#### TASK INSTRUCTIONS
State how many lines in the listing include the word "growth", and give no other text.

Start of THE INPUT

[SevenNet-l3i5 (machine-learned potential)] rhombohedral TiNb5N6 (R32, #155): lowest zone-centre optic mode frequency (negative when imaginary) = 169.9 cm^-1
DFT results

Formula & Case & Theory & Remark & Net Ir growth per cycle (200 °C) [atoms/nm²] \\
\hline
Ir deposition on an Ir(111) substrate by thermal ALD with sequential exposures to IrCl(CO)$_3$ and then B$_2$H$_6$ & doses: 10 Pa for 2 s then 100 Pa for 10 s, with 5 s purges & a mean-field microkinetic model on RPBE//rev-vdW-DF2 (worse than guessing on published processes) & this model missed its lab check; the model has no sink for the precursor's carbon, so any that stays limits growth; saturation is unsure, as dense layers rebuild the surface; unlimited, CVD-like growth from an endless supply of gas, with solid B favoured & 0.42 \\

End of THE INPUT

#### ANSWER TO THE EXERCISE
2